Exercise brief: Transcribe exactly each line of the entries, from the opening line to the line with "Mo -4.757 13.736 9.323", with both of those lines included.

Listed records:
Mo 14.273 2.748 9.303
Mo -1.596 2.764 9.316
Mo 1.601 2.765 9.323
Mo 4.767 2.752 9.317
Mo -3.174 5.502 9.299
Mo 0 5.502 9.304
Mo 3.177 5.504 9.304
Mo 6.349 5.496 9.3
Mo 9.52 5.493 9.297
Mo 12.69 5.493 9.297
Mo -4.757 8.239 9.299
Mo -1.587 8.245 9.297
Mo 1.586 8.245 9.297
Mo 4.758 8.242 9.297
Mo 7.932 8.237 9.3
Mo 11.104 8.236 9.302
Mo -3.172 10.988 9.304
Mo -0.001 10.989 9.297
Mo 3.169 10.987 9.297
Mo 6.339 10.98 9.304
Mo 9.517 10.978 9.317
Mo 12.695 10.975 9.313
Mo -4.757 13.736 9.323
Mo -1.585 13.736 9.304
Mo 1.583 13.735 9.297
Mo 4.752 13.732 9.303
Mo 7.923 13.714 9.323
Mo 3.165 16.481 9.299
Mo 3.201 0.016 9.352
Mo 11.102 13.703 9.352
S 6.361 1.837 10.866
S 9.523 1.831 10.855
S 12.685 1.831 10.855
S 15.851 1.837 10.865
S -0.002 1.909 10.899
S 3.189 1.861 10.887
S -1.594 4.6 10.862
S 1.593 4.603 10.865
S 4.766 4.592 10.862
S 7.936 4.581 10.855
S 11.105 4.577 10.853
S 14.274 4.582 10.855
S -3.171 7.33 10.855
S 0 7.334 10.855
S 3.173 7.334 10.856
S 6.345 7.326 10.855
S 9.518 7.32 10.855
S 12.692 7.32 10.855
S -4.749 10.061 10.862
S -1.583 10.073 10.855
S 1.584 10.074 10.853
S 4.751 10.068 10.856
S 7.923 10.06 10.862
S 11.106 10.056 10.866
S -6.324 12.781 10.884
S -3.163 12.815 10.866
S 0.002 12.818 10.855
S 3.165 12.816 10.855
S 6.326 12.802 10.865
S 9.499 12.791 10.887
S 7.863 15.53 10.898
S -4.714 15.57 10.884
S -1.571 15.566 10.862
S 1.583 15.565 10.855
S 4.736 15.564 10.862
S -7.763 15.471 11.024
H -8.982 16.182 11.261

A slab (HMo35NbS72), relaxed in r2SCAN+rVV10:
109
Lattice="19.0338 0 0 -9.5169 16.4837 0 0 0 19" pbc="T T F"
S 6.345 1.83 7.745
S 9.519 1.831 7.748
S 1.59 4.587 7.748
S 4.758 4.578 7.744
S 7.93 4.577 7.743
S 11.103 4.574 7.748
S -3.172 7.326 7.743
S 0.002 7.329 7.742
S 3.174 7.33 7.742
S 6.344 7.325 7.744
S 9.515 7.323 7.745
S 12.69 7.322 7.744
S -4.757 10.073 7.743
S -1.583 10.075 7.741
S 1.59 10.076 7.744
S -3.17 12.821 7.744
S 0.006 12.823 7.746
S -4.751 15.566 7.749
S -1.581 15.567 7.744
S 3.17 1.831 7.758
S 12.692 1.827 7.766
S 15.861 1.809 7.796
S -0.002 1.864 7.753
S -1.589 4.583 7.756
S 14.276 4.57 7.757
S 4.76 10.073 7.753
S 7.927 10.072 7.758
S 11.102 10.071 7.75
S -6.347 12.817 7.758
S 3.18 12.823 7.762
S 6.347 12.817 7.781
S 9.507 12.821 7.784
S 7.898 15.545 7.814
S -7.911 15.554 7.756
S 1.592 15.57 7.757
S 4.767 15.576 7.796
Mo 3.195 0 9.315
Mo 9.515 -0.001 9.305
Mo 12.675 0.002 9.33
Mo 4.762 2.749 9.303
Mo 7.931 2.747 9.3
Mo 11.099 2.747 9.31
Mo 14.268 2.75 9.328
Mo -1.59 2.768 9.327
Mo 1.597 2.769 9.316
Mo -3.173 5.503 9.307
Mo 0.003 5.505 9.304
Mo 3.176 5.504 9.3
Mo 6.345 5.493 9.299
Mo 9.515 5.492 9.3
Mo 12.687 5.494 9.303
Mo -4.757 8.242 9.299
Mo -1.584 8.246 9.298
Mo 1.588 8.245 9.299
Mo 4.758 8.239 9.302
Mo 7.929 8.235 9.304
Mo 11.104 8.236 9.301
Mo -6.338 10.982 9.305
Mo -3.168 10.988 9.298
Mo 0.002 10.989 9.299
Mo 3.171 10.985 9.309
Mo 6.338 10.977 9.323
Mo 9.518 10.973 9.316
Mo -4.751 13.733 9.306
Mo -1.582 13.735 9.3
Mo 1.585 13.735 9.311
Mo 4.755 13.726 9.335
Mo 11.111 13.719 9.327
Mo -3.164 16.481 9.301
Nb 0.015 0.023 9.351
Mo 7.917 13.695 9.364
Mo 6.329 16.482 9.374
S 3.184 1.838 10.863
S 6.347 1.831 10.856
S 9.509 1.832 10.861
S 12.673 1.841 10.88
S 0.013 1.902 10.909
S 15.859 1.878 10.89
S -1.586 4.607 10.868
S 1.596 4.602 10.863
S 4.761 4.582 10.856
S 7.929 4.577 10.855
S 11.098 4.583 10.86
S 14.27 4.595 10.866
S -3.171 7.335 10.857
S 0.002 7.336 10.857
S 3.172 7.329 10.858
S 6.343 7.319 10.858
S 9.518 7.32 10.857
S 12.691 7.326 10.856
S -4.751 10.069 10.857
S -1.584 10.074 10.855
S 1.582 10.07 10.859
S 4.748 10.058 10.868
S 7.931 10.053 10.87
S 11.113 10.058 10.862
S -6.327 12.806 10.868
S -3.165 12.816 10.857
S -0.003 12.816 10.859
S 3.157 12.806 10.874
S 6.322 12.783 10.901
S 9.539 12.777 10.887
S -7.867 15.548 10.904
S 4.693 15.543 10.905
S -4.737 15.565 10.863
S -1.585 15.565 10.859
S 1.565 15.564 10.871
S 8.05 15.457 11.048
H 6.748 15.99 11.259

Task result:
Mo 14.273 2.748 9.303
Mo -1.596 2.764 9.316
Mo 1.601 2.765 9.323
Mo 4.767 2.752 9.317
Mo -3.174 5.502 9.299
Mo 0 5.502 9.304
Mo 3.177 5.504 9.304
Mo 6.349 5.496 9.3
Mo 9.52 5.493 9.297
Mo 12.69 5.493 9.297
Mo -4.757 8.239 9.299
Mo -1.587 8.245 9.297
Mo 1.586 8.245 9.297
Mo 4.758 8.242 9.297
Mo 7.932 8.237 9.3
Mo 11.104 8.236 9.302
Mo -3.172 10.988 9.304
Mo -0.001 10.989 9.297
Mo 3.169 10.987 9.297
Mo 6.339 10.98 9.304
Mo 9.517 10.978 9.317
Mo 12.695 10.975 9.313
Mo -4.757 13.736 9.323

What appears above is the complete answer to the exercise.